◆ Directions for this task
Report each line of the data that has "Lattice" somewhere in it.
[[ Excerpted data open ]]
O 3.08 -8.892 39.979
O 0.551 -7.445 39.967
O -1.97 -5.976 39.979
O 3.07 -5.987 39.975
O 0.574 -4.533 39.969
O -1.98 -3.072 39.975
O 0.551 -1.614 39.967
Ge 2.246 -10.355 40.57
Ge 2.246 -4.524 40.57
Mg 3.923 -7.442 41.161
Mg -1.126 -4.527 41.161
Ge 0.552 -7.446 41.751
Ge 0.552 -1.615 41.751
O -0.255 -5.974 42.31
O -2.821 -4.487 42.306
O 2.277 -4.518 42.318
O -0.321 -3.037 42.306
O -0.294 -0.171 42.338
O 2.182 -10.357 42.395
O -0.254 -8.906 42.407
O 2.215 -7.477 42.376
Mg 3.129 -8.967 43.505
Mg -1.916 -5.963 43.476
Mg 0.601 -4.419 43.455
Mg 0.47 -10.466 43.614
Mg 3.05 -5.961 43.565
Mg -2.039 -3.088 43.574
O 1.522 -2.979 44.543
O 3.811 -7.476 44.64
O -1.062 -4.478 44.582
O -1.197 -7.391 44.716
O 1.363 -5.755 44.697
O -1.179 -1.688 44.773
O -3.769 -3.062 44.919
Ge 0.544 -1.761 45.362
Ge 0.301 -6.918 45.495
O 1.376 -8.325 45.66
Mg 2.262 -4.47 46.071
Ge 3.065 -7.643 46.302
Ge -0.907 -4.3 46.363
Mg -2.498 -1.886 46.434
O 0.413 -3.088 46.703
O -0.413 -5.957 46.838
O 2.815 -6.112 46.995
O 3.554 -9.077 47.086
O -2.34 -3.721 47.067

The strained slab of Fd-3m Mg2GeO4(111) alone (16 Ge, 32 Mg and 64 O atoms), relaxed in r2SCAN+rVV10:
112
Lattice="-5.0497 -2.9154 0 5.0497 -8.7463 0 0 0 32" pbc="T T F"
O -1.138 -4.498 6.508
O 2.186 -10.255 6.723
O 2.294 -4.61 6.68
Mg -1.96 -5.942 7.442
Mg 0.525 -4.505 7.439
Mg -1.952 -3.089 7.48
Mg 0.666 -10.331 7.811
Mg 3.012 -8.978 7.811
Mg 3.009 -5.85 7.833
O 3.919 -7.427 8.695
O 1.374 -3.019 8.734
O -3.675 -3.104 8.824
O -1.077 -1.605 8.824
O 1.362 -8.828 8.917
O -1.089 -7.404 8.871
O 1.353 -5.992 8.872
O -1.142 -4.493 8.989
Ge 0.527 -7.383 9.534
Ge 0.578 -1.64 9.455
Mg 2.178 -4.412 9.99
Mg -2.754 -1.699 10.037
Ge 3.922 -7.432 10.602
Ge -1.128 -4.519 10.697
O 0.549 -10.353 11.181
O 3.09 -8.888 11.176
O 3.088 -5.985 11.169
O 0.56 -1.605 11.241
O 0.557 -7.43 11.304
O -1.981 -5.989 11.275
O 0.571 -4.511 11.28
O -1.975 -3.045 11.3
Mg 1.399 -8.888 12.434
Mg -1.126 -7.432 12.433
Mg 1.399 -5.973 12.433
Mg -3.651 -3.057 12.433
Mg 1.399 -3.057 12.434
Mg -1.126 -1.601 12.433
O 2.234 -10.349 13.61
O -0.286 -8.88 13.623
O 4.753 -8.891 13.619
O 2.257 -7.437 13.613
O -0.297 -5.975 13.619
O -2.793 -4.521 13.613
O 2.234 -4.518 13.61
O -0.286 -3.049 13.623
Ge 3.929 -7.428 14.214
Ge -1.121 -4.513 14.214
Mg 0.557 -7.431 14.804
Mg 0.557 -1.6 14.804
Ge 2.235 -10.349 15.395
Ge 2.235 -4.519 15.395
O 1.413 -8.886 15.99
O -1.142 -7.424 15.995
O 3.93 -7.427 15.998
O 1.401 -5.982 15.986
O -1.119 -4.512 15.998
O -3.649 -3.066 15.986
O 1.413 -3.055 15.99
O -1.142 -1.593 15.995
Mg -0.285 -8.888 17.175
Mg 4.766 -8.888 17.176
Mg 2.241 -7.432 17.175
Mg -0.284 -5.972 17.176
Mg -2.809 -4.516 17.175
Mg -0.285 -3.057 17.175
O 0.574 -10.352 18.355
O 3.08 -8.88 18.365
O 0.551 -7.434 18.353
O -1.97 -5.965 18.365
O 3.07 -5.975 18.361
O 0.574 -4.521 18.355
O -1.98 -3.06 18.361
O 0.551 -1.603 18.353
Ge 2.246 -10.344 18.956
Ge 2.246 -4.513 18.956
Mg 3.923 -7.431 19.547
Mg -1.126 -4.515 19.547
Ge 0.552 -7.434 20.137
Ge 0.552 -1.603 20.137
O 4.755 -8.905 20.724
O -0.255 -5.962 20.696
O -2.821 -4.475 20.692
O 2.277 -4.507 20.704
O -0.321 -3.026 20.692
O 2.182 -10.345 20.781
O -0.254 -8.895 20.793
O 2.215 -7.466 20.762
Mg 0.601 -4.407 21.841
Mg 3.129 -8.956 21.89
Mg -1.916 -5.951 21.862
Mg 0.47 -10.455 22
Mg 3.05 -5.95 21.951
Mg -2.039 -3.076 21.96
O 1.522 -2.967 22.929
O 3.811 -7.464 23.026
O -1.062 -4.466 22.968
O -1.197 -7.38 23.102
O 1.363 -5.743 23.082
O -1.179 -1.676 23.159
O -3.769 -3.05 23.305
Ge 0.544 -1.749 23.748
Ge 0.301 -6.907 23.881
O 1.376 -8.313 24.046
Mg 2.262 -4.459 24.457
Ge 3.065 -7.632 24.688
Ge -0.907 -4.288 24.749
Mg -2.498 -1.874 24.82
O 0.413 -3.076 25.089
O -0.413 -5.945 25.224
O 2.815 -6.101 25.381
O 3.554 -9.065 25.472
O -2.34 -3.709 25.453

The interface (16 Ge, 18 Lu, 32 Mg, 100 O and 18 Rb atoms), relaxed in r2SCAN+rVV10:
184
Lattice="-5.0497 -2.9154 0 5.0497 -8.7463 0 0 0 51.84" pbc="T T F"
Rb 1.591 -8.802 6.553
Rb -0.092 -5.886 6.553
Rb -1.775 -2.971 6.553
O 3.313 -9.748 8.433
O 1.63 -6.832 8.433
O -0.053 -3.917 8.433
O 0.036 -9.696 8.513
O -1.648 -6.78 8.513
O -3.331 -3.865 8.513
Lu 3.375 -7.768 9.513
Lu 1.692 -4.853 9.513
Lu 0.008 -1.937 9.513
Lu 1.668 -10.697 9.617
Lu -0.016 -7.782 9.617
Lu -1.699 -4.866 9.617
O 1.698 -8.737 10.741
O 0.015 -5.821 10.741
O 3.34 -5.846 10.705
O -1.668 -2.906 10.741
O 1.657 -2.93 10.705
O -0.026 -0.015 10.705
Rb 0 -9.718 12.791
Rb -1.683 -6.803 12.791
Rb 1.683 -6.803 12.791
Rb -3.366 -3.887 12.791
Rb 0 -3.887 12.791
Rb -1.683 -0.972 12.791
O 0 -7.774 14.902
O 3.366 -7.774 14.902
O -1.683 -4.859 14.902
O 1.683 -4.859 14.902
O -3.366 -1.944 14.902
O 0 -1.944 14.902
Lu 1.683 -8.746 16.013
Lu 0 -5.831 16.013
Lu 3.366 -5.831 16.013
Lu -1.683 -2.915 16.013
Lu 1.683 -2.915 16.013
Lu 0 0 16.013
O 0 -9.718 17.124
O -1.683 -6.803 17.124
O 1.683 -6.803 17.124
O -3.366 -3.887 17.124
O 0 -3.887 17.124
O -1.683 -0.972 17.124
Rb 0 -7.774 19.235
Rb 3.366 -7.774 19.235
Rb -1.683 -4.859 19.235
Rb 1.683 -4.859 19.235
Rb -3.366 -1.944 19.235
Rb 0 -1.944 19.235
O -3.331 -5.842 21.247
O 0.063 -5.863 21.311
O -1.633 -2.848 21.309
O 4.998 -8.682 21.395
O 3.404 -5.925 21.429
O 1.735 -8.718 21.499
Lu -3.319 -3.891 22.333
Lu 0.029 -3.849 22.429
Lu 0.079 -9.699 22.465
Lu -1.691 -6.796 22.494
Lu 1.619 -6.724 22.473
Lu -1.598 -1.014 22.628
O -1.656 -4.84 23.422
O -3.303 -2.027 23.44
O -0.014 -7.697 23.543
O 1.697 -4.828 23.49
O 0.107 -1.974 23.479
O 3.531 -7.976 24.405
Rb 1.092 -9.192 25.295
Rb -3.299 -3.964 25.445
Rb 0.098 -5.41 25.519
Mg 3.564 -7.911 26.445
Mg -1.557 -7.699 26.996
Mg -1.062 -2.032 27.342
O -0.637 -9.328 27.487
O 1.853 -7.993 27.596
O -3.082 -2.02 27.615
O 1.773 -5.031 27.709
O -0.909 -3.849 27.726
O 1.177 -2.262 27.701
O 4.371 -9.041 27.859
O -0.684 -6.418 27.936
Ge 1.03 -9.405 28.282
Ge 0.741 -3.789 28.407
Mg -2.709 -3.873 28.674
Mg 2.401 -6.554 28.866
Ge -0.835 -6.488 29.638
Ge -0.754 -0.507 29.616
O 0.886 -9.391 30.055
O -1.684 -7.976 30.127
O -1.727 -5.026 30.146
O -4.112 -3.521 30.131
O -1.566 -2.022 30.052
O 3.371 -7.852 30.155
O 0.863 -6.494 30.191
O 0.839 -3.643 30.173
Mg -0.814 -9.369 31.307
Mg 1.717 -7.919 31.34
Mg -3.356 -5.015 31.325
Mg 1.713 -5.039 31.341
Mg -0.841 -3.563 31.282
Mg -3.276 -2.089 31.266
O 0.023 -10.867 32.503
O 2.545 -9.386 32.513
O 0.034 -7.924 32.509
O -2.505 -6.47 32.513
O 2.556 -6.472 32.5
O 0.023 -5.036 32.503
O -2.493 -3.557 32.5
O 0.034 -2.094 32.509
Ge -0.821 -6.48 33.104
Ge -0.821 -0.649 33.104
Mg 0.868 -9.391 33.694
Mg 0.868 -3.561 33.694
Ge 2.556 -6.474 34.285
Ge -2.494 -3.558 34.285
O -0.809 -9.398 34.876
O 1.711 -7.917 34.885
O -0.822 -6.48 34.888
O -3.338 -5.002 34.885
O 1.7 -5.029 34.88
O -0.809 -3.567 34.876
O -3.349 -2.114 34.88
O -0.822 -0.649 34.888
Mg 0.027 -10.85 36.065
Mg 2.551 -9.391 36.065
Mg 0.025 -7.934 36.066
Mg -2.499 -6.476 36.065
Mg 0.027 -5.019 36.065
Mg 0.025 -2.103 36.066
O 0.873 -9.388 37.243
O -1.66 -7.951 37.245
O 0.873 -3.557 37.243
O -1.66 -2.12 37.245
O 3.401 -7.924 37.251
O 0.861 -6.47 37.255
O -1.649 -5.009 37.251
O -4.188 -3.555 37.255
Ge 2.546 -6.48 37.846
Ge -2.504 -3.564 37.846
Mg -0.815 -6.476 38.437
Mg -0.816 -0.645 38.437
Ge 0.873 -9.389 39.027
Ge 0.873 -3.558 39.027
O 0.028 -10.832 39.627
O 2.557 -9.398 39.618
O 0.017 -7.945 39.622
O -2.493 -6.483 39.618
O 2.545 -6.48 39.63
O 0.028 -5.002 39.627
O -2.505 -3.565 39.63
O 0.017 -2.114 39.622
Mg -1.695 -7.962 40.843
Mg 3.396 -7.926 40.844
Mg 0.844 -6.476 40.803
Mg -1.654 -5.008 40.792
Mg -4.159 -3.539 40.818
Mg -1.643 -2.112 40.853
O -3.3 -4.968 41.916
O -0.854 -9.398 42.049
O 1.692 -7.913 41.964
O -0.896 -6.522 42.035
O 1.666 -5.068 41.988
O -0.821 -3.581 41.978
O -3.309 -2.098 42.019
O -0.766 -0.635 42.036
Ge 0.86 -9.386 42.465
Ge 0.893 -3.518 42.463
Mg 2.234 -6.578 43.379
Mg -2.404 -3.782 43.366
Ge -1.033 -6.581 43.818
Ge -0.656 -0.644 43.828
O 1.124 -3.307 44.139
O 0.909 -9.252 44.235
O -1.422 -2.1 44.427
O -1.869 -7.985 44.491
O 3.452 -8.029 44.508
O 0.615 -6.532 44.524
O -1.473 -5.038 44.541
O -4.091 -3.364 44.486
Mg -0.746 -9.347 45.036
Mg -3.135 -1.83 45.025
Mg 0.356 -4.685 45.056

The strained slab of Fd-3m Mg2GeO4(111) alone (16 Ge, 32 Mg and 64 O atoms), relaxed in r2SCAN+rVV10:
112
Lattice="-5.0497 -2.9154 0 5.0497 -8.7463 0 0 0 32" pbc="T T F"
Mg 3.778 -7.871 7.045
Mg -1.997 -6.351 7.01
Mg -1.522 -2.064 7.069
O -3.48 -5.217 7.524
O 1.845 -4.854 7.52
O -0.639 -9.173 7.622
O 1.973 -7.947 7.567
O -0.918 -3.737 7.556
O -3.333 -1.997 7.551
O -0.608 -0.658 7.829
O -0.418 -6.387 7.921
Ge 1.002 -9.249 8.24
Ge 0.716 -3.716 8.24
Mg 2.47 -6.279 8.711
Mg -2.716 -3.791 8.672
Ge -0.712 -6.471 9.601
Ge -0.759 -0.64 9.605
O 0.955 -9.35 10.028
O 3.463 -7.896 10.034
O 0.837 -3.606 10.02
O -1.627 -2.122 10.008
O -1.622 -7.923 10.091
O 0.985 -6.461 10.143
O -1.673 -5.025 10.067
O -4.116 -3.577 10.095
Mg -0.762 -9.371 11.219
Mg -0.805 -3.578 11.222
Mg -3.281 -2.101 11.225
Mg 1.79 -7.914 11.25
Mg -3.298 -5.029 11.261
Mg 1.769 -5.017 11.274
O 0.069 -10.866 12.435
O 2.591 -9.385 12.445
O 0.08 -7.923 12.441
O -2.459 -6.469 12.445
O 2.602 -6.471 12.432
O 0.069 -5.035 12.435
O -2.447 -3.556 12.432
O 0.08 -2.092 12.441
Ge -0.774 -6.479 13.036
Ge -0.774 -0.648 13.036
Mg 0.914 -9.39 13.626
Mg 0.914 -3.559 13.626
Ge 2.602 -6.472 14.217
Ge -2.447 -3.557 14.217
O -0.763 -9.397 14.808
O 1.757 -7.916 14.817
O -0.776 -6.479 14.82
O -3.292 -5 14.817
O 1.747 -5.028 14.812
O -0.763 -3.566 14.808
O -3.303 -2.113 14.812
O -0.776 -0.648 14.82
Mg 0.073 -10.849 15.997
Mg 2.597 -9.39 15.997
Mg 0.071 -7.933 15.998
Mg -2.453 -6.475 15.997
Mg 0.073 -5.018 15.997
Mg 0.071 -2.102 15.998
O 0.919 -9.387 17.175
O -1.614 -7.95 17.177
O 3.447 -7.923 17.183
O 0.907 -6.469 17.187
O -1.603 -5.008 17.183
O -4.142 -3.554 17.187
O 0.919 -3.556 17.175
O -1.614 -2.119 17.177
Ge 2.592 -6.479 17.778
Ge -2.458 -3.563 17.778
Mg -0.769 -6.475 18.369
Mg -0.769 -0.644 18.369
Ge 0.919 -9.388 18.959
Ge 0.919 -3.557 18.959
O 2.603 -9.397 19.55
O -2.446 -6.481 19.55
O 0.074 -10.831 19.559
O 0.063 -7.944 19.554
O 2.591 -6.479 19.562
O 0.074 -5 19.559
O -2.459 -3.564 19.562
O 0.063 -2.113 19.554
Mg 0.891 -6.475 20.735
Mg -1.608 -5.006 20.724
Mg -1.649 -7.96 20.775
Mg 3.442 -7.925 20.776
Mg -4.113 -3.538 20.75
Mg -1.597 -2.111 20.785
O -3.254 -4.967 21.848
O 1.738 -7.912 21.896
O 1.712 -5.067 21.92
O -0.775 -3.58 21.91
O -0.808 -9.397 21.981
O -0.85 -6.521 21.967
O -3.263 -2.097 21.951
O -0.72 -0.634 21.968
Ge 0.906 -9.385 22.397
Ge 0.939 -3.517 22.395
Mg 2.28 -6.577 23.311
Mg -2.358 -3.781 23.298
Ge -0.987 -6.58 23.75
Ge -0.61 -0.643 23.76
O 1.17 -3.306 24.071
O 0.955 -9.251 24.168
O -1.823 -7.984 24.424
O 3.498 -8.027 24.44
O -4.045 -3.363 24.419
O -1.376 -2.099 24.359
O 0.661 -6.531 24.456
O -1.427 -5.037 24.473
Mg -0.7 -9.346 24.968
Mg 0.402 -4.684 24.989
Mg -3.089 -1.829 24.957

The strained slab of Fd-3m Mg2GeO4(111) alone (16 Ge, 32 Mg and 64 O atoms), relaxed in r2SCAN+rVV10:
112
Lattice="-5.0497 -2.9154 0 5.0497 -8.7463 0 0 0 33.6" pbc="T T F"
O 3.341 -9.005 7.299
O 0.952 -7.086 7.417
O 0.314 -2.464 7.435
O -1.447 -5.334 7.618
O -1.73 -8.166 7.69
Mg 1.568 -8.826 7.963
Ge -0.581 -6.822 8.092
Ge -0.852 -1.458 8.141
Mg 1.407 -3.731 8.386
O -2.358 -2.525 8.774
Ge -1.785 -4.196 8.968
Ge 3.094 -6.429 9.091
O -0.19 -9.524 9.523
O 2.292 -7.958 9.677
O -0.229 -3.885 9.733
O -2.91 -5.268 9.787
O -0.39 -0.877 9.81
O -0.438 -6.692 9.873
O 2.108 -5.174 9.853
Mg 0.396 -11.002 10.818
Mg 3.025 -9.46 10.93
Mg 0.527 -8.104 10.868
Mg 0.464 -2.323 10.896
Mg -2.091 -6.675 11
Mg 0.485 -5.239 10.966
O 1.335 -9.587 12.048
O -3.73 -3.697 12.044
O -1.183 -8.145 12.112
O 3.863 -8.084 12.107
O 1.326 -6.69 12.136
O -1.225 -5.197 12.138
O 1.289 -3.743 12.126
O -1.252 -2.281 12.063
Ge 3.001 -6.65 12.707
Ge -2.067 -3.737 12.687
Mg -0.364 -6.663 13.284
Mg -0.364 -0.833 13.284
Ge 1.315 -9.582 13.874
Ge 1.315 -3.751 13.874
O 0.481 -11.045 14.465
O 2.987 -9.572 14.474
O 0.492 -8.119 14.469
O -2.062 -6.657 14.474
O 3.01 -6.66 14.477
O 0.481 -5.214 14.465
O -2.04 -3.744 14.477
O 0.492 -2.288 14.469
Mg -1.205 -8.121 15.654
Mg 3.845 -8.12 15.655
Mg 1.32 -6.665 15.654
Mg -1.204 -5.205 15.655
Mg -3.729 -3.749 15.654
Mg -1.205 -2.29 15.654
O -0.347 -9.585 16.834
O 2.16 -8.113 16.845
O -0.369 -6.666 16.832
O -2.89 -5.197 16.845
O 2.149 -5.208 16.84
O -0.347 -3.754 16.834
O -2.901 -2.293 16.84
O -0.369 -0.836 16.832
Ge 1.325 -9.576 17.435
Ge 1.325 -3.745 17.435
Mg 3.003 -6.663 18.026
Mg -2.047 -3.748 18.026
Ge -0.368 -6.667 18.616
Ge -0.368 -0.836 18.616
O 1.326 -9.575 19.219
O -1.203 -8.13 19.207
O 3.859 -8.119 19.211
O 1.304 -6.657 19.217
O -1.191 -5.204 19.211
O -3.746 -3.741 19.217
O 1.326 -3.744 19.219
O -1.203 -2.299 19.207
Mg -0.363 -9.58 20.397
Mg 2.161 -8.121 20.397
Mg -2.888 -5.206 20.397
Mg 2.162 -5.205 20.397
Mg -0.363 -3.749 20.397
Mg -2.888 -2.29 20.397
O 0.485 -8.133 21.53
O -2.058 -6.666 21.55
O -2.047 -3.749 21.53
O 3.011 -9.572 21.648
O 3.001 -6.658 21.591
O 0.492 -5.19 21.554
O 0.471 -11.036 21.653
O 0.472 -2.279 21.661
Ge -0.36 -6.658 22.134
Ge -0.362 -0.831 22.224
Mg 1.267 -9.482 22.792
Mg 1.382 -3.844 22.836
Ge -2.015 -3.801 23.3
Ge 2.982 -6.62 23.379
O -0.343 -6.682 23.846
O -2.85 -2.354 23.913
O -0.411 -9.567 24.005
O 2.179 -8.071 24.005
O -2.84 -5.193 23.961
O -0.396 -3.781 23.954
O 2.184 -5.238 24.093
O -0.359 -0.835 24.141
Mg 0.549 -10.947 25.013
Mg 2.892 -9.593 25.01
Mg 0.547 -2.412 24.989
Mg 0.46 -8.084 25.329
Mg -2.025 -6.674 25.379
Mg 0.461 -5.236 25.361
O 1.372 -9.662 26.105
O 1.26 -3.657 26.141
O -0.357 -6.681 26.303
[[ Excerpted data closed ]]
◆ Result for this exercise
Lattice="-5.0497 -2.9154 0 5.0497 -8.7463 0 0 0 32" pbc="T T F"
Lattice="-5.0497 -2.9154 0 5.0497 -8.7463 0 0 0 51.84" pbc="T T F"
Lattice="-5.0497 -2.9154 0 5.0497 -8.7463 0 0 0 32" pbc="T T F"
Lattice="-5.0497 -2.9154 0 5.0497 -8.7463 0 0 0 33.6" pbc="T T F"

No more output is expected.